WHAT YOU SHOULD DO: In the entries below, find the line with "4-atom Pt nanocluster" and print exactly every line from there up to and including the line with "6-atom rhenium nucleus", with no other lines.

Stored data
################

DFT results

Crystal & Case & Functional & Remark & Result \\
\hline
4-atom Pt nanocluster on the CH$_3$-capped Si(111) surface, one CH$_3$ per top Si atom & lowest form found, unreacted with the surface & r2SCAN+rVV10 & this method missed its lab check; includes a reaction with the surface; rests on an intact structure that is metastable against reacting with the surface & E$_b$/n relative to isolated adatoms (positive = attractive) -0.86 eV \\
6-atom rhenium nucleus on the clean α-Al$_2$O$_3$(0001) surface & lowest form found, unreacted with the surface & HSE06+D3(BJ)//r2SCAN+rVV10 & the same calculation in r2SCAN+rVV10 missed its lab check; the flat form isn't level & E$_b$/n relative to isolated adatoms (positive = attractive) 3.07 eV; per-atom atomization energy of the supported cluster, to free atoms and the bare surface 4.64 eV; binding energy relative to separate adsorbed clusters of 4 and 2 atoms (positive if bound) 5.15 eV \\
5-atom Mo cluster on the Cu(111) surface & lowest form found, unreacted with the surface & PBEsol & the same calculation in r2SCAN+rVV10 missed its lab check & E$_b$/n relative to isolated adatoms (positive = attractive) 2.20 eV; adatom detachment energy (one atom, final state an isolated adatom) 2.19 eV; formation energy per atom with respect to bulk metal 2.05 eV; per-atom atomization energy of the supported cluster, to free atoms and the bare surface 5.07 eV; binding energy relative to separate adsorbed clusters of 3 and 2 atoms (positive if bound) 1.38 eV \\
a 6-atom Ag cluster on TiN(111), with a full layer of F in the places of the next N & lowest form found, unreacted with the surface & RPBE & the same calculation in r2SCAN+rVV10 missed its lab check; a larger cell may hold a lower, longer shape; an idealized termination & E$_b$/n relative to isolated adatoms (positive = attractive) 1.21 eV; formation energy per atom with respect to bulk metal 0.79 eV; per-atom atomization energy of the supported cluster, to free atoms and the bare surface 1.23 eV; binding energy relative to separate adsorbed clusters of 4 and 2 atoms (positive if bound) 1.82 eV; binding energy relative to separate adsorbed clusters of 3 and 3 atoms (positive if bound) 2.53 eV \\
a 6-atom Ir cluster on α-cristobalite SiO2(101) with 4.9 Cl per nm² & lowest form found, unreacted with the surface & rev-vdW-DF2 & the same calculation in r2SCAN+rVV10 missed its lab check; rests on an intact structure that is metastable against reacting with the surface & E$_b$/n relative to isolated adatoms (positive = attractive) 2.70 eV; formation energy per atom with respect to bulk metal 3.25 eV; per-atom atomization energy of the supported cluster, to free atoms and the bare surface 4.46 eV; binding energy relative to separate adsorbed clusters of 3 and 3 atoms (positive if bound) 5.58 eV \\
a 5-atom Pd cluster on bare AlN(10-10) & lowest form found, unreacted with the surface & PBEsol & the same calculation in r2SCAN+rVV10 missed its lab check; a larger cell may hold a lower, longer shape & E$_b$/n relative to isolated adatoms (positive = attractive) 0.53 eV; adatom detachment energy (one atom, final state an isolated adatom) 1.07 eV; formation energy per atom with respect to bulk metal 0.85 eV; per-atom atomization energy of the supported cluster, to free atoms and the bare surface 3.59 eV; binding energy relative to separate adsorbed clusters of 3 and 2 atoms (positive if bound) 1.34 eV \\
supported Cu_3 cluster on bare c-TaN(100) with a distorted substrate & lowest form found, unreacted with the surface & PBEsol & the same calculation in r2SCAN+rVV10 missed its lab check; a soft, vacancy-free slab, unlike the real crystal & E$_b$/n relative to isolated adatoms (positive = attractive) 0.63 eV; adatom detachment energy (one atom, final state an isolated adatom) 0.94 eV; formation energy per atom with respect to bulk metal 1.05 eV; per-atom atomization energy of the supported cluster, to free atoms and the bare surface 3.02 eV \\
4-atom Au cluster on Ru(0001), with a full layer of H in fcc hollows & lowest form found, unreacted with the surface & r2SCAN+rVV10 & this method missed its lab check; rests on an intact structure that is metastable against reacting with the surface & E$_b$/n relative to isolated adatoms (positive = attractive) 0.67 eV; adatom detachment energy (one atom, final state an isolated adatom) 1.04 eV; binding energy relative to separate adsorbed clusters of 2 and 2 atoms (positive if bound) 2.39 eV \\
Ni_5 adsorbed on a 2D h-BN monolayer & lowest form found, unreacted with the surface & PBEsol & the same calculation in r2SCAN+rVV10 missed its lab check & E$_b$/n relative to isolated adatoms (positive = attractive) 1.63 eV; adatom detachment energy (one atom, final state an isolated adatom) 1.88 eV; formation energy per atom with respect to bulk metal 2.31 eV; per-atom atomization energy of the supported cluster, to free atoms and the bare surface 3.15 eV; binding energy relative to separate adsorbed clusters of 3 and 2 atoms (positive if bound) 3.30 eV \\
2-atom copper cluster supported on monolayer HfS$_2$ in the 1T phase & lowest form found, unreacted with the surface & rev-vdW-DF2 & the same calculation in r2SCAN+rVV10 missed its lab check & E$_b$/n relative to isolated adatoms (positive = attractive) -0.31 eV; adatom detachment energy (one atom, final state an isolated adatom) -0.62 eV; formation energy per atom with respect to bulk metal 1.32 eV; per-atom atomization energy of the supported cluster, to free atoms and the bare surface 2.28 eV \\
Mo2 cluster adsorbed on monolayer WSe$_2$ & lowest form found, unreacted with the surface & HSE06+D3(BJ)//r2SCAN+rVV10 & the same calculation in r2SCAN+rVV10 missed its lab check; rests on an intact structure that is metastable against reacting with the surface & E$_b$/n relative to isolated adatoms (positive = attractive) 1.00 eV; adatom detachment energy (one atom, final state an isolated adatom) 2.00 eV; per-atom atomization energy of the supported cluster, to free atoms and the bare surface 2.01 eV \\
Cu_6 on clean MgO(100) & lowest form found, unreacted with the surface & r2SCAN+rVV10 & this method missed its lab check & E$_b$/n relative to isolated adatoms (positive = attractive) 1.31 eV; adatom detachment energy (one atom, final state an isolated adatom) 2.10 eV; formation energy per atom with respect to bulk metal 1.46 eV; per-atom atomization energy of the supported cluster, to free atoms and the bare surface 2.68 eV; binding energy relative to separate adsorbed clusters of 4 and 2 atoms (positive if bound) 2.42 eV; binding energy relative to separate adsorbed clusters of 3 and 3 atoms (positive if bound) 2.91 eV \\
Bi2 cluster adsorbed on monolayer MoS$_2$ & lowest form found, unreacted with the surface & r2SCAN+rVV10 & this method missed its lab check & E$_b$/n relative to isolated adatoms (positive = attractive) 1.01 eV; adatom detachment energy (one atom, final state an isolated adatom) 2.02 eV; per-atom atomization energy of the supported cluster, to free atoms and the bare surface 1.33 eV \\
Ru_3 on clean monoclinic HfO$_2$(-111) & lowest form found, unreacted with the surface & rev-vdW-DF2 & the same calculation in r2SCAN+rVV10 missed its lab check; rests on an intact structure that is metastable against reacting with the surface; the flat form isn't level & E$_b$/n relative to isolated adatoms (positive = attractive) 1.18 eV; adatom detachment energy (one atom, final state an isolated adatom) 1.95 eV \\
6-atom Pt cluster on the W(110) surface & lowest form found, unreacted with the surface & PBEsol & the same calculation in r2SCAN+rVV10 missed its lab check & E$_b$/n relative to isolated adatoms (positive = attractive) 0.22 eV; adatom detachment energy (one atom, final state an isolated adatom) 0.29 eV; formation energy per atom with respect to bulk metal -0.89 eV; binding energy relative to separate adsorbed clusters of 4 and 2 atoms (positive if bound) 0.52 eV; binding energy relative to separate adsorbed clusters of 3 and 3 atoms (positive if bound) 0.54 eV \\
4-atom cobalt cluster supported on bare β-Si$_3$N$_4$(0001) & lowest form found, unreacted with the surface & HSE06+D3(BJ)//r2SCAN+rVV10 & the same calculation in r2SCAN+rVV10 missed its lab check; the program warned about an electronic state; the surface is metastable, as it has a lower form & E$_b$/n relative to isolated adatoms (positive = attractive) -0.09 eV; per-atom atomization energy of the supported cluster, to free atoms and the bare surface 3.91 eV; binding energy relative to separate adsorbed clusters of 2 and 2 atoms (positive if bound) 0.73 eV \\
a 5-atom Mg cluster on graphene & lowest form found, unreacted with the surface & rev-vdW-DF2 & the same calculation in r2SCAN+rVV10 missed its lab check; a larger cell may hold a lower, longer shape; a cluster came too near its periodic image & E$_b$/n relative to isolated adatoms (positive = attractive) 0.22 eV; adatom detachment energy (one atom, final state an isolated adatom) 0.26 eV; formation energy per atom with respect to bulk metal 0.99 eV; per-atom atomization energy of the supported cluster, to free atoms and the bare surface 0.38 eV; binding energy relative to separate adsorbed clusters of 3 and 2 atoms (positive if bound) 0.86 eV \\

################

RESPONSE TO THE TASK:
4-atom Pt nanocluster on the CH$_3$-capped Si(111) surface, one CH$_3$ per top Si atom & lowest form found, unreacted with the surface & r2SCAN+rVV10 & this method missed its lab check; includes a reaction with the surface; rests on an intact structure that is metastable against reacting with the surface & E$_b$/n relative to isolated adatoms (positive = attractive) -0.86 eV \\
6-atom rhenium nucleus on the clean α-Al$_2$O$_3$(0001) surface & lowest form found, unreacted with the surface & HSE06+D3(BJ)//r2SCAN+rVV10 & the same calculation in r2SCAN+rVV10 missed its lab check; the flat form isn't level & E$_b$/n relative to isolated adatoms (positive = attractive) 3.07 eV; per-atom atomization energy of the supported cluster, to free atoms and the bare surface 4.64 eV; binding energy relative to separate adsorbed clusters of 4 and 2 atoms (positive if bound) 5.15 eV \\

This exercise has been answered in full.